About this exercise:
Reproduce exactly the lines below, starting with the line that contains "a single W adatom" and ending with the last line of the records, both included, and nothing else.

Dataset records:

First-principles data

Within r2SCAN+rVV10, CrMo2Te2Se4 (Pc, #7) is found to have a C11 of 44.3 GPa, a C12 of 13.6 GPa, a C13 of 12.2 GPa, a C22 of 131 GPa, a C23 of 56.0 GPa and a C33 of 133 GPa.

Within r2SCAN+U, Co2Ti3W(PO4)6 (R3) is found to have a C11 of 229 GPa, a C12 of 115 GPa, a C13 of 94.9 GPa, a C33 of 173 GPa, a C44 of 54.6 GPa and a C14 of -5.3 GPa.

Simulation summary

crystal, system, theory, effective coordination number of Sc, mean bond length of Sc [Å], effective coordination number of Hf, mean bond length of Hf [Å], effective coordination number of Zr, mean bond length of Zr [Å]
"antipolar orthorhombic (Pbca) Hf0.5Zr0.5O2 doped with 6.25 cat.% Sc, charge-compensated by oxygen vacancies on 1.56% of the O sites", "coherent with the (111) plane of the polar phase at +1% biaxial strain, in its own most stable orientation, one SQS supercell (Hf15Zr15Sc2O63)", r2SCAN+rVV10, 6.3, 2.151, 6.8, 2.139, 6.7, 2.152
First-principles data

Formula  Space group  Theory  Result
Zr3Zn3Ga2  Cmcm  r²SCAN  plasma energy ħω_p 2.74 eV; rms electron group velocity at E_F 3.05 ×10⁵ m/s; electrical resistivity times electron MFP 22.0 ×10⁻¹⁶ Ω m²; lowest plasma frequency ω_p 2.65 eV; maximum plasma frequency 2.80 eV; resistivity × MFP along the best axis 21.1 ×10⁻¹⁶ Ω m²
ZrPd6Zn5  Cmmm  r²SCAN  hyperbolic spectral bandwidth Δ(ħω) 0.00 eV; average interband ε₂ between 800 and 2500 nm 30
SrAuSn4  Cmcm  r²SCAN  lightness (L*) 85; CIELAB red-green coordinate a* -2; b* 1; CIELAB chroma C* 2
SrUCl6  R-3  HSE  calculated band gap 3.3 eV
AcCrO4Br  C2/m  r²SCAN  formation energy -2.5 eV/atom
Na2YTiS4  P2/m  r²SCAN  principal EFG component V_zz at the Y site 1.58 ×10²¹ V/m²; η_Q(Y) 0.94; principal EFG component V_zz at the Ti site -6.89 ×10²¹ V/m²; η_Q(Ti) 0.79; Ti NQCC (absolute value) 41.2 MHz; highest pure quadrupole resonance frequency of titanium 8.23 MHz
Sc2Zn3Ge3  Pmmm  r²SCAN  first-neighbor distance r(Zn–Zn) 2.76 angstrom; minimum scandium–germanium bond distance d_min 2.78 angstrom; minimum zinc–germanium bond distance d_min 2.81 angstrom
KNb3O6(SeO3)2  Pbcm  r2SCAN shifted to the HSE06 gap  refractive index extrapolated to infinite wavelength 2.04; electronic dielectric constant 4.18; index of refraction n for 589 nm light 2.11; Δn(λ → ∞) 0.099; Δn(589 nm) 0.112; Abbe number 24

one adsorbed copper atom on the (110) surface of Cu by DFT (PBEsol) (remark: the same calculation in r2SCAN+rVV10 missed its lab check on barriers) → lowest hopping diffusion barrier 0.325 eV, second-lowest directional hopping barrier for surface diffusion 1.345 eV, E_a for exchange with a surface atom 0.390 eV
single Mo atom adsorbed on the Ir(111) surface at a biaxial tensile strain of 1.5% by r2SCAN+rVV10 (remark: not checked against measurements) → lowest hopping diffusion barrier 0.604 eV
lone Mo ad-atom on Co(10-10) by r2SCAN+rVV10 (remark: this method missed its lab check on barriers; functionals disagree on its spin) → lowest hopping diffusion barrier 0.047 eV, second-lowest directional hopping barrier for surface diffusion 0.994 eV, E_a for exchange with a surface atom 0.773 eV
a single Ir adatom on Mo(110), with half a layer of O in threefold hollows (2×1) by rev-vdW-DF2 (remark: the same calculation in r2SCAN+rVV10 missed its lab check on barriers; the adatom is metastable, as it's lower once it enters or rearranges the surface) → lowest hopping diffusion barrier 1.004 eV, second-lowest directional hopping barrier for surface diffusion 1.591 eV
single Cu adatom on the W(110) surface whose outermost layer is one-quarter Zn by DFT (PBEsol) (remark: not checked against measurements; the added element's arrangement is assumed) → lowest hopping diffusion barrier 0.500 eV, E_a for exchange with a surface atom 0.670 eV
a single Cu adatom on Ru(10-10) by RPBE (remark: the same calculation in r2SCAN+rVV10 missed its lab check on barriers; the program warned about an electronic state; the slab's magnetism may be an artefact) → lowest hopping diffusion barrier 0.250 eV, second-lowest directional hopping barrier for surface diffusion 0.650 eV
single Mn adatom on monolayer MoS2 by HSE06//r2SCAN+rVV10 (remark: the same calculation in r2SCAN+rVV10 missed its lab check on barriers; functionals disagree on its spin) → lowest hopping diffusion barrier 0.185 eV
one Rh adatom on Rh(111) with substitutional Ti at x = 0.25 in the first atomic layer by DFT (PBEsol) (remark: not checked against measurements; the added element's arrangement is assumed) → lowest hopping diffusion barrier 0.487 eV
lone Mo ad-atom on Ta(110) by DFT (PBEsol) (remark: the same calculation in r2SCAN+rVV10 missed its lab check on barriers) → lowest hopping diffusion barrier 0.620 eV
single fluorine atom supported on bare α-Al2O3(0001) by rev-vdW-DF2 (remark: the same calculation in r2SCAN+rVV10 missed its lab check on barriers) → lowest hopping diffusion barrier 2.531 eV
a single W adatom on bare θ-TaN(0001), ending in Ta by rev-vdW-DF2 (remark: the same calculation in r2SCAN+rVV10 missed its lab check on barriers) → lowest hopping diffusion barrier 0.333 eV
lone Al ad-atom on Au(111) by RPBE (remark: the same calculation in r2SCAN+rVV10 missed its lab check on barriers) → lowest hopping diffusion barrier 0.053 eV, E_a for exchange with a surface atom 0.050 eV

Response area:
a single W adatom on bare θ-TaN(0001), ending in Ta by rev-vdW-DF2 (remark: the same calculation in r2SCAN+rVV10 missed its lab check on barriers) → lowest hopping diffusion barrier 0.333 eV
lone Al ad-atom on Au(111) by RPBE (remark: the same calculation in r2SCAN+rVV10 missed its lab check on barriers) → lowest hopping diffusion barrier 0.053 eV, E_a for exchange with a surface atom 0.050 eV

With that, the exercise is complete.